• **Exercise**
Every record shown below is to be output exactly.

• **The data**
◆ ◆ ◆ ◆ ◆ ◆ ◆

Estimates, from a fitted model

# ML-estimated band-gap energy [electron-volts]; ML-estimated volume per atom [Å³ per atom]; ML-estimated shear modulus [GPa]; ML-estimated highest Γ-point phonon frequency [cm⁻¹]; ML-estimated modulus of compression [gigapascals]
In2FeS3.79Se0.21 | 1.38 22.2 22.9 367 55
Bi2Te0.8Se2.2 | 0.24 29.9 19.9 163 41.8
Hg0.2Mg1.8GeSe4 | 2.05 24.5 21.1 341 44.4
GeLu3Na3SeTe6 | 1.44 29.3 19.1 202 32.9
Ti4In12Fe2S29 | 1.15 21.2 25.5 386 57
cesium phosphate | 5.66 21.6 11.7 1006 32.1
LiGa(SiSe3)2 | 2.88 24.2 16.5 505 32.8
Na6Si2O7 | 5.43 12.79 32.6 946 61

{"formula": "Fe2NF", "sg": "Amm2, #38", "xc": "ML-r²SCAN", "reflectance (550 nm) [%]": 36}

## Y4Ni3Ge (Pmm2)
ML-r²SCAN results
bare plasma frequency ω_pl: 2.88 eV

◆ ◆ ◆ ◆ ◆ ◆ ◆

• **Reply to the task**
Estimates, from a fitted model

# ML-estimated band-gap energy [electron-volts]; ML-estimated volume per atom [Å³ per atom]; ML-estimated shear modulus [GPa]; ML-estimated highest Γ-point phonon frequency [cm⁻¹]; ML-estimated modulus of compression [gigapascals]
In2FeS3.79Se0.21 | 1.38 22.2 22.9 367 55
Bi2Te0.8Se2.2 | 0.24 29.9 19.9 163 41.8
Hg0.2Mg1.8GeSe4 | 2.05 24.5 21.1 341 44.4
GeLu3Na3SeTe6 | 1.44 29.3 19.1 202 32.9
Ti4In12Fe2S29 | 1.15 21.2 25.5 386 57
cesium phosphate | 5.66 21.6 11.7 1006 32.1
LiGa(SiSe3)2 | 2.88 24.2 16.5 505 32.8
Na6Si2O7 | 5.43 12.79 32.6 946 61

{"formula": "Fe2NF", "sg": "Amm2, #38", "xc": "ML-r²SCAN", "reflectance (550 nm) [%]": 36}

## Y4Ni3Ge (Pmm2)
ML-r²SCAN results
bare plasma frequency ω_pl: 2.88 eV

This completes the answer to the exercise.